» **Exercise objective**: From the records below, count the lines holding the string "formation". Only the number is wanted.

Saved entries
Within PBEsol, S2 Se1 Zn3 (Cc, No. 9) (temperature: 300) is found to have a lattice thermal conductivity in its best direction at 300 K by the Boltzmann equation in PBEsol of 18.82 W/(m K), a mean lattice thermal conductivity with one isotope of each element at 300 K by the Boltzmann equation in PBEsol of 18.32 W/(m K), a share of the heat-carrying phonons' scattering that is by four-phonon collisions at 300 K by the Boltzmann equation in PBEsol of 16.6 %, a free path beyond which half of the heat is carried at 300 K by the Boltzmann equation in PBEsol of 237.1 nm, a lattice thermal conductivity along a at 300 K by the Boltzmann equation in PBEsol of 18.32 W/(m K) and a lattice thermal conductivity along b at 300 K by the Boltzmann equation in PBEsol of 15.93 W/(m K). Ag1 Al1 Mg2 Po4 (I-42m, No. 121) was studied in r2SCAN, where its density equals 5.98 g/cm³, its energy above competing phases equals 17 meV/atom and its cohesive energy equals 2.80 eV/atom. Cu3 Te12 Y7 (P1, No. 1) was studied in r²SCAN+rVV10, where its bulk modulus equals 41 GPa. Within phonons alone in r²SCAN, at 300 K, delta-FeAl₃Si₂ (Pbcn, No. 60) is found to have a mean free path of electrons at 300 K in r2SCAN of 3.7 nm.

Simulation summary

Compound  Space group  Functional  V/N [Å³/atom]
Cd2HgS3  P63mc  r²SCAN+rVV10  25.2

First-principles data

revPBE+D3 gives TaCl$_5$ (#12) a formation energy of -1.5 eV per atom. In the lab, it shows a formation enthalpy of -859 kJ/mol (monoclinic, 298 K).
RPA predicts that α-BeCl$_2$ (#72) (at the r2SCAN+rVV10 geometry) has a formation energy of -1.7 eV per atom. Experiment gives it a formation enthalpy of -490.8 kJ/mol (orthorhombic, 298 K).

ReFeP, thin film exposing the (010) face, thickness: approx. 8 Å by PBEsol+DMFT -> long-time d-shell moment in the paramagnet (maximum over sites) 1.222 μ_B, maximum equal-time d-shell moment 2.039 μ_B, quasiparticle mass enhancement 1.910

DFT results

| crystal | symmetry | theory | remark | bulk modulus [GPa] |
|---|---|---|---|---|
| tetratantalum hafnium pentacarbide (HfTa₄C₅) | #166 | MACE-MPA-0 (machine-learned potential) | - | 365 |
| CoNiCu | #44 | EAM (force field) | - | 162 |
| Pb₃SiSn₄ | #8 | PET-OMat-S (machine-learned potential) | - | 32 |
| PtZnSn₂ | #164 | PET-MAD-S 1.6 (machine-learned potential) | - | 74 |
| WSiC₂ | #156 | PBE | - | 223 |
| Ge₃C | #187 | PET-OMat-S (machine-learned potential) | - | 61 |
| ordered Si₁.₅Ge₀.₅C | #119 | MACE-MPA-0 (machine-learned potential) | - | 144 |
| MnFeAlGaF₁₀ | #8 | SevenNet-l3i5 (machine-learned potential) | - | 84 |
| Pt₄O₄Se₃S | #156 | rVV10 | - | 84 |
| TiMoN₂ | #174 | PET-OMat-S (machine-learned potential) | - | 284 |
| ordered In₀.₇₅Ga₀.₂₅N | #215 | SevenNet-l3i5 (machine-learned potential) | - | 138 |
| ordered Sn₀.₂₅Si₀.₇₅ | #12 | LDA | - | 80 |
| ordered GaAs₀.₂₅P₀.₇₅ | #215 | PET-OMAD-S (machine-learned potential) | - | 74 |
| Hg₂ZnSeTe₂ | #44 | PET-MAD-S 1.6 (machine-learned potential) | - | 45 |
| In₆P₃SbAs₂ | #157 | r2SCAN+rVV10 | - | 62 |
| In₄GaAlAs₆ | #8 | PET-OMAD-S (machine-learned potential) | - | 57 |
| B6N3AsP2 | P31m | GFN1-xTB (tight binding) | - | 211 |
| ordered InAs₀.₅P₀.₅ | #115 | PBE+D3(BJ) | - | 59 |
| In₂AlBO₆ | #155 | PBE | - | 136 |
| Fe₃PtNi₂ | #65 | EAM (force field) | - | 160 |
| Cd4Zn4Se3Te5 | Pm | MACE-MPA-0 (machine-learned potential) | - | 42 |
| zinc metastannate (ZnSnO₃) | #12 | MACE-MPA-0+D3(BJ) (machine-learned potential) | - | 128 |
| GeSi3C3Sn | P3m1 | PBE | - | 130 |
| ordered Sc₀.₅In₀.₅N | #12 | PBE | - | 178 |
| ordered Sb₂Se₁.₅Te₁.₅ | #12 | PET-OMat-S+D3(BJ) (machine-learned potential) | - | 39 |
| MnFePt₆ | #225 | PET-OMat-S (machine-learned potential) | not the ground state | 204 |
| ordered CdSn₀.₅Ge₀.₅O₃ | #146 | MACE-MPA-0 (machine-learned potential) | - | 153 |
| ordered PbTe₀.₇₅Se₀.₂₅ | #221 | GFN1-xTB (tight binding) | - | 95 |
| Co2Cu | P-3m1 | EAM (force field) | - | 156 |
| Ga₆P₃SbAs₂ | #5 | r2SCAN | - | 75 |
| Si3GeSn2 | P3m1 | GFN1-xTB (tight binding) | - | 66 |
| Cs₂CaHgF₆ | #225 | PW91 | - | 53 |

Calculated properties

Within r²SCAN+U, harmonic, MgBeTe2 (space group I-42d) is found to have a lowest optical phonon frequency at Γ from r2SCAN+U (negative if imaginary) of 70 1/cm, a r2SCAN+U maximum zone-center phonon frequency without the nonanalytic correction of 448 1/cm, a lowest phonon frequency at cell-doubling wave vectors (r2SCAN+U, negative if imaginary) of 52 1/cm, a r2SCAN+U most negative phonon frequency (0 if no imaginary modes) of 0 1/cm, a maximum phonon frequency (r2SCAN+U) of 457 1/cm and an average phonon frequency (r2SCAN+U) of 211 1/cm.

» **Exercise output**: 2